◆ **GOAL OF THE EXERCISE**
Type out the data again, word for word and in full.

[Data excerpts]
------------------------------------
Relaxed surfaces of Ti2InN (P63/mmc)

Miller indices refer to the conventional cell with roughly a = 3.1 Å, c = 14.0 Å. A slab's termination, or an adsorbate's site, needn't be the most stable one. Unless it was free, the lattice is the bulk crystal's, which may come from another functional.

A (10-10) slab (8 In, 8 N and 16 Ti atoms), relaxed in r2SCAN:
32
Lattice="3.0676 0 0 0 14.0357 0 0 0 26.212" pbc="T T F"
In 1.534 3.509 7.309
Ti 0 1.175 8.446
Ti 0 5.843 8.446
N 1.534 0.017 9.101
N 1.534 7.001 9.101
Ti 0 8.039 10.024
Ti 0 13.014 10.024
In 0 3.509 10.093
In 1.534 10.527 10.552
Ti 1.534 1.164 10.953
Ti 1.534 5.854 10.953
N 0 0.017 11.804
N 0 7.001 11.804
Ti 1.534 8.131 12.654
Ti 1.534 12.922 12.654
In 1.534 3.509 12.845
In 0 10.527 13.367
Ti 0 1.113 13.558
Ti 0 5.904 13.558
N 1.534 7.035 14.408
N 1.534 14.019 14.408
Ti 0 8.182 15.259
Ti 0 12.872 15.259
In 0 3.509 15.66
In 1.534 10.527 16.119
Ti 1.534 1.022 16.188
Ti 1.534 5.996 16.188
N 0 7.035 17.111
N 0 14.018 17.111
Ti 1.534 8.192 17.766
Ti 1.534 12.861 17.766
In 0 10.527 18.903

A (0001) slab (2 In, 2 N and 4 Ti atoms), relaxed in r2SCAN with the first 3 atoms held:
8
Lattice="3.0676 0 0 -1.5338 2.6566 0 0 0 26.3456" pbc="T T F"
In 1.534 0.886 11.978
Ti 0 1.771 14.368
N 0 0 15.487
Ti 1.534 0.886 7.374
N 0 0 8.471
Ti 0 1.771 9.579
Ti 1.534 0.886 16.614
In 0 1.771 19.05

A (10-11) slab (8 In, 8 N and 16 Ti atoms), relaxed in r2SCAN with the first 13 atoms held:
32
Lattice="3.0676 0 0 1.5338 14.2849 0 0 0 26.0017" pbc="T T F"
N 3.068 5.907 11.038
In 1.534 2.295 11.256
Ti 1.534 14.067 11.682
Ti 1.534 6.842 12.117
N 3.068 12.803 12.344
Ti 3.068 4.479 12.571
Ti 1.534 11.539 13.006
In 3.068 9.026 13.431
N 1.534 5.413 13.649
In 3.068 1.801 13.866
Ti 3.068 13.573 14.292
Ti 3.068 6.348 14.727
N 1.534 12.309 14.954
Ti 3.068 5.418 7.663
In 3.068 2.623 8.397
N 1.534 6.457 8.421
Ti 1.534 0.228 9.241
Ti 3.068 7.285 9.533
N 1.534 13.254 9.679
Ti 1.534 4.915 9.956
Ti 3.068 12.081 10.414
In 1.534 9.568 10.599
Ti 1.534 4.013 15.228
Ti 3.068 11.028 15.593
In 1.534 8.518 16.055
N 3.068 4.905 16.304
In 1.534 1.276 16.629
Ti 1.534 13.003 16.88
Ti 1.534 5.897 17.189
N 3.068 11.817 17.623
Ti 1.534 10.552 18.051
In 3.068 8.013 18.756

A (20-21) slab (16 In, 16 N and 32 Ti atoms), relaxed in r2SCAN with the first 28 atoms held:
64
Lattice="3.0676 0 0 1.5338 28.1967 0 0 0 27.0376" pbc="T T F"
Ti 1.534 19.429 11.317
In 1.534 2.909 11.533
N 3.068 13.473 11.643
In 1.534 24.036 11.753
Ti 1.534 7.516 11.969
Ti 3.068 0.446 12.189
N 3.068 20.459 12.304
Ti 1.534 12.275 12.419
Ti 3.068 5.205 12.64
In 1.534 16.883 12.855
N 3.068 27.446 12.965
In 3.068 9.812 13.076
Ti 1.534 21.49 13.291
Ti 3.068 14.42 13.512
N 1.534 6.236 13.627
Ti 1.534 26.249 13.742
Ti 3.068 19.178 13.962
In 3.068 2.659 14.178
N 1.534 13.222 14.288
In 3.068 23.786 14.398
Ti 3.068 7.266 14.614
Ti 1.534 0.196 14.834
N 1.534 20.209 14.949
Ti 3.068 12.025 15.064
Ti 1.534 4.955 15.284
In 3.068 16.632 15.5
N 1.534 27.196 15.61
In 1.534 9.562 15.72
In 1.534 17.424 7.475
Ti 3.068 5.681 7.685
N 1.534 6.79 8.34
Ti 3.068 14.948 8.403
In 3.068 2.956 8.669
Ti 3.068 19.68 8.849
N 1.534 13.731 8.949
Ti 3.068 7.716 9.372
N 1.534 20.781 9.618
Ti 1.534 0.638 9.729
Ti 3.068 12.614 9.781
Ti 1.534 5.393 10.006
In 1.534 10.109 10.195
In 3.068 17.153 10.195
N 1.534 27.614 10.281
Ti 3.068 21.698 10.664
Ti 1.534 14.698 10.9
N 3.068 6.476 11.008
Ti 3.068 26.523 11.129
Ti 3.068 21.26 15.912
Ti 1.534 14.124 16.136
N 3.068 5.951 16.291
Ti 3.068 25.978 16.361
Ti 1.534 18.978 16.585
In 1.534 2.386 16.976
N 3.068 13.02 16.99
Ti 1.534 7.022 17.079
In 1.534 23.526 17.058
Ti 1.534 11.79 17.529
Ti 1.534 28.059 17.465
N 3.068 19.904 17.622
N 3.068 26.946 18.313
In 3.068 9.297 18.443
Ti 1.534 21.003 18.392
Ti 1.534 25.727 18.857
In 3.068 23.25 19.778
------------------------------------
◆ **EXERCISE OUTPUT**
Relaxed surfaces of Ti2InN (P63/mmc)

Miller indices refer to the conventional cell with roughly a = 3.1 Å, c = 14.0 Å. A slab's termination, or an adsorbate's site, needn't be the most stable one. Unless it was free, the lattice is the bulk crystal's, which may come from another functional.

A (10-10) slab (8 In, 8 N and 16 Ti atoms), relaxed in r2SCAN:
32
Lattice="3.0676 0 0 0 14.0357 0 0 0 26.212" pbc="T T F"
In 1.534 3.509 7.309
Ti 0 1.175 8.446
Ti 0 5.843 8.446
N 1.534 0.017 9.101
N 1.534 7.001 9.101
Ti 0 8.039 10.024
Ti 0 13.014 10.024
In 0 3.509 10.093
In 1.534 10.527 10.552
Ti 1.534 1.164 10.953
Ti 1.534 5.854 10.953
N 0 0.017 11.804
N 0 7.001 11.804
Ti 1.534 8.131 12.654
Ti 1.534 12.922 12.654
In 1.534 3.509 12.845
In 0 10.527 13.367
Ti 0 1.113 13.558
Ti 0 5.904 13.558
N 1.534 7.035 14.408
N 1.534 14.019 14.408
Ti 0 8.182 15.259
Ti 0 12.872 15.259
In 0 3.509 15.66
In 1.534 10.527 16.119
Ti 1.534 1.022 16.188
Ti 1.534 5.996 16.188
N 0 7.035 17.111
N 0 14.018 17.111
Ti 1.534 8.192 17.766
Ti 1.534 12.861 17.766
In 0 10.527 18.903

A (0001) slab (2 In, 2 N and 4 Ti atoms), relaxed in r2SCAN with the first 3 atoms held:
8
Lattice="3.0676 0 0 -1.5338 2.6566 0 0 0 26.3456" pbc="T T F"
In 1.534 0.886 11.978
Ti 0 1.771 14.368
N 0 0 15.487
Ti 1.534 0.886 7.374
N 0 0 8.471
Ti 0 1.771 9.579
Ti 1.534 0.886 16.614
In 0 1.771 19.05

A (10-11) slab (8 In, 8 N and 16 Ti atoms), relaxed in r2SCAN with the first 13 atoms held:
32
Lattice="3.0676 0 0 1.5338 14.2849 0 0 0 26.0017" pbc="T T F"
N 3.068 5.907 11.038
In 1.534 2.295 11.256
Ti 1.534 14.067 11.682
Ti 1.534 6.842 12.117
N 3.068 12.803 12.344
Ti 3.068 4.479 12.571
Ti 1.534 11.539 13.006
In 3.068 9.026 13.431
N 1.534 5.413 13.649
In 3.068 1.801 13.866
Ti 3.068 13.573 14.292
Ti 3.068 6.348 14.727
N 1.534 12.309 14.954
Ti 3.068 5.418 7.663
In 3.068 2.623 8.397
N 1.534 6.457 8.421
Ti 1.534 0.228 9.241
Ti 3.068 7.285 9.533
N 1.534 13.254 9.679
Ti 1.534 4.915 9.956
Ti 3.068 12.081 10.414
In 1.534 9.568 10.599
Ti 1.534 4.013 15.228
Ti 3.068 11.028 15.593
In 1.534 8.518 16.055
N 3.068 4.905 16.304
In 1.534 1.276 16.629
Ti 1.534 13.003 16.88
Ti 1.534 5.897 17.189
N 3.068 11.817 17.623
Ti 1.534 10.552 18.051
In 3.068 8.013 18.756

A (20-21) slab (16 In, 16 N and 32 Ti atoms), relaxed in r2SCAN with the first 28 atoms held:
64
Lattice="3.0676 0 0 1.5338 28.1967 0 0 0 27.0376" pbc="T T F"
Ti 1.534 19.429 11.317
In 1.534 2.909 11.533
N 3.068 13.473 11.643
In 1.534 24.036 11.753
Ti 1.534 7.516 11.969
Ti 3.068 0.446 12.189
N 3.068 20.459 12.304
Ti 1.534 12.275 12.419
Ti 3.068 5.205 12.64
In 1.534 16.883 12.855
N 3.068 27.446 12.965
In 3.068 9.812 13.076
Ti 1.534 21.49 13.291
Ti 3.068 14.42 13.512
N 1.534 6.236 13.627
Ti 1.534 26.249 13.742
Ti 3.068 19.178 13.962
In 3.068 2.659 14.178
N 1.534 13.222 14.288
In 3.068 23.786 14.398
Ti 3.068 7.266 14.614
Ti 1.534 0.196 14.834
N 1.534 20.209 14.949
Ti 3.068 12.025 15.064
Ti 1.534 4.955 15.284
In 3.068 16.632 15.5
N 1.534 27.196 15.61
In 1.534 9.562 15.72
In 1.534 17.424 7.475
Ti 3.068 5.681 7.685
N 1.534 6.79 8.34
Ti 3.068 14.948 8.403
In 3.068 2.956 8.669
Ti 3.068 19.68 8.849
N 1.534 13.731 8.949
Ti 3.068 7.716 9.372
N 1.534 20.781 9.618
Ti 1.534 0.638 9.729
Ti 3.068 12.614 9.781
Ti 1.534 5.393 10.006
In 1.534 10.109 10.195
In 3.068 17.153 10.195
N 1.534 27.614 10.281
Ti 3.068 21.698 10.664
Ti 1.534 14.698 10.9
N 3.068 6.476 11.008
Ti 3.068 26.523 11.129
Ti 3.068 21.26 15.912
Ti 1.534 14.124 16.136
N 3.068 5.951 16.291
Ti 3.068 25.978 16.361
Ti 1.534 18.978 16.585
In 1.534 2.386 16.976
N 3.068 13.02 16.99
Ti 1.534 7.022 17.079
In 1.534 23.526 17.058
Ti 1.534 11.79 17.529
Ti 1.534 28.059 17.465
N 3.068 19.904 17.622
N 3.068 26.946 18.313
In 3.068 9.297 18.443
Ti 1.534 21.003 18.392
Ti 1.534 25.727 18.857
In 3.068 23.25 19.778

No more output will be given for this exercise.